## Exercise brief
Provide the data again in its entirety, exactly as given.

[Stored items]
*** Block opens ***

DFT results

sodium molybdate (space group C2/m) by r2SCAN -> magnetic moment 0.00 μB/atom
MoSe2: monolayer MoSe2 with 3 O and 1 H added, and 1 Se removed, structure e34bfa by our DFT code (PBEsol) -> energy difference ΔE with respect to the starting configuration -3.96 eV
Ca$_{2}$Ir$_{3}$Si (space group R-3m) by r2SCAN -> V/N 17.2 Å³ per atom
NbSSe (space group P6$_{3}$/mmc) by PBE -> ΔE$_{f}$ -0.96 eV atom⁻¹
CsI$_{5}$Sn$_{2}$ (space group I4/mcm), Te atom occupying an I lattice site (TeI) by r2SCAN+rVV10, against HSE06's band edges -> E$_{A}$ − E$_{V}$ 0.87 eV, trap depth of the deepest defect level, relative to the nearest band edge 0.87 eV
BrLaTe (space group Pmmn), (001)-oriented surface by r2SCAN+D4 -> surface energy γ 0.08 J/m^2
ClI$_{3}$Pt$_{2}$ (space group P2$_{1}$) by r2SCAN -> crystal density 6.75 g/cm3, energy above the convex hull of competing phases 17 meV/atom, energy of cohesion 3.02 eV atom⁻¹
Si: the Si(001) surface with 3 P and 3 H added, and 2 Si removed, structure 668bdb by our DFT code (PBEsol) -> energy difference ΔE with respect to the starting configuration -2.33 eV
Cl$_{9}$Er$_{2}$Na$_{3}$ (space group R32) by r2SCAN -> V/N 27.3 Å³ per atom
Cl$_{2}$S$_{2}$Zr (space group P-1) by HSE06+D3 -> ΔE$_{f}$ -1.59 eV atom⁻¹
Ge$_{2}$HfZr (space group P2$_{1}$/m), (001)-oriented surface by learned potential, on a structure that it relaxed and DFT didn't -> H adsorption energy from a machine-learned potential (geometry optimized with that potential, not DFT) 0.03 eV, N adsorption energy from a machine-learned potential (geometry optimized with that potential, not DFT) -0.56 eV, E$_{ads}$(H) − E$_{ads}$(N) from an MLIP (MLIP-relaxed structure, no DFT relaxation) 0.59 eV
SiMe3(N1CCCCC1), 200 °C by our DFT code (PBE-D3) -> transition-state energy on oxide 0.20 eV, reaction energy on oxide -0.69 eV
Zn-doped (10^20.5 cm⁻³) CuAlS$_{2}$ alloyed with 10% CuGaS$_{2}$ and grown at 950 °C with an anion share of 1 and a Cu share of 1 by VASP (PBEsol with hybrid band edges) -> log10 of the solid solubility limit in atoms/cm³ 21.09, dopant supersaturation -0.149 eV
AuPd (space group Pmma), (100)-oriented surface by r2SCAN -> work function Φ 5.29 eV
GaAs containing 10^16.6 Mg atoms/cm³, grown at 700 °C and anion richness 0.5 (0 = anion-poor, 1 = anion-rich) by VASP (PBEsol with hybrid band edges) -> log₁₀ of the hole density in cm⁻³ 16.59, thermal ionisation energy of the acceptor 0.0203 eV, log10 of the compensating charge concentration in cm⁻³ 13.08, log10 of the solid solubility limit in atoms/cm³ 18.31, dopant supersaturation -0.653 eV
RbInO (space group C2/m), (001) surface by r2SCAN+rVV10 -> ionisation potential from a semi-local functional 1.98 eV, χ (semilocal DFT) 1.09 eV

*** Block closes ***

## Your solution
DFT results

sodium molybdate (space group C2/m) by r2SCAN -> magnetic moment 0.00 μB/atom
MoSe2: monolayer MoSe2 with 3 O and 1 H added, and 1 Se removed, structure e34bfa by our DFT code (PBEsol) -> energy difference ΔE with respect to the starting configuration -3.96 eV
Ca$_{2}$Ir$_{3}$Si (space group R-3m) by r2SCAN -> V/N 17.2 Å³ per atom
NbSSe (space group P6$_{3}$/mmc) by PBE -> ΔE$_{f}$ -0.96 eV atom⁻¹
CsI$_{5}$Sn$_{2}$ (space group I4/mcm), Te atom occupying an I lattice site (TeI) by r2SCAN+rVV10, against HSE06's band edges -> E$_{A}$ − E$_{V}$ 0.87 eV, trap depth of the deepest defect level, relative to the nearest band edge 0.87 eV
BrLaTe (space group Pmmn), (001)-oriented surface by r2SCAN+D4 -> surface energy γ 0.08 J/m^2
ClI$_{3}$Pt$_{2}$ (space group P2$_{1}$) by r2SCAN -> crystal density 6.75 g/cm3, energy above the convex hull of competing phases 17 meV/atom, energy of cohesion 3.02 eV atom⁻¹
Si: the Si(001) surface with 3 P and 3 H added, and 2 Si removed, structure 668bdb by our DFT code (PBEsol) -> energy difference ΔE with respect to the starting configuration -2.33 eV
Cl$_{9}$Er$_{2}$Na$_{3}$ (space group R32) by r2SCAN -> V/N 27.3 Å³ per atom
Cl$_{2}$S$_{2}$Zr (space group P-1) by HSE06+D3 -> ΔE$_{f}$ -1.59 eV atom⁻¹
Ge$_{2}$HfZr (space group P2$_{1}$/m), (001)-oriented surface by learned potential, on a structure that it relaxed and DFT didn't -> H adsorption energy from a machine-learned potential (geometry optimized with that potential, not DFT) 0.03 eV, N adsorption energy from a machine-learned potential (geometry optimized with that potential, not DFT) -0.56 eV, E$_{ads}$(H) − E$_{ads}$(N) from an MLIP (MLIP-relaxed structure, no DFT relaxation) 0.59 eV
SiMe3(N1CCCCC1), 200 °C by our DFT code (PBE-D3) -> transition-state energy on oxide 0.20 eV, reaction energy on oxide -0.69 eV
Zn-doped (10^20.5 cm⁻³) CuAlS$_{2}$ alloyed with 10% CuGaS$_{2}$ and grown at 950 °C with an anion share of 1 and a Cu share of 1 by VASP (PBEsol with hybrid band edges) -> log10 of the solid solubility limit in atoms/cm³ 21.09, dopant supersaturation -0.149 eV
AuPd (space group Pmma), (100)-oriented surface by r2SCAN -> work function Φ 5.29 eV
GaAs containing 10^16.6 Mg atoms/cm³, grown at 700 °C and anion richness 0.5 (0 = anion-poor, 1 = anion-rich) by VASP (PBEsol with hybrid band edges) -> log₁₀ of the hole density in cm⁻³ 16.59, thermal ionisation energy of the acceptor 0.0203 eV, log10 of the compensating charge concentration in cm⁻³ 13.08, log10 of the solid solubility limit in atoms/cm³ 18.31, dopant supersaturation -0.653 eV
RbInO (space group C2/m), (001) surface by r2SCAN+rVV10 -> ionisation potential from a semi-local functional 1.98 eV, χ (semilocal DFT) 1.09 eV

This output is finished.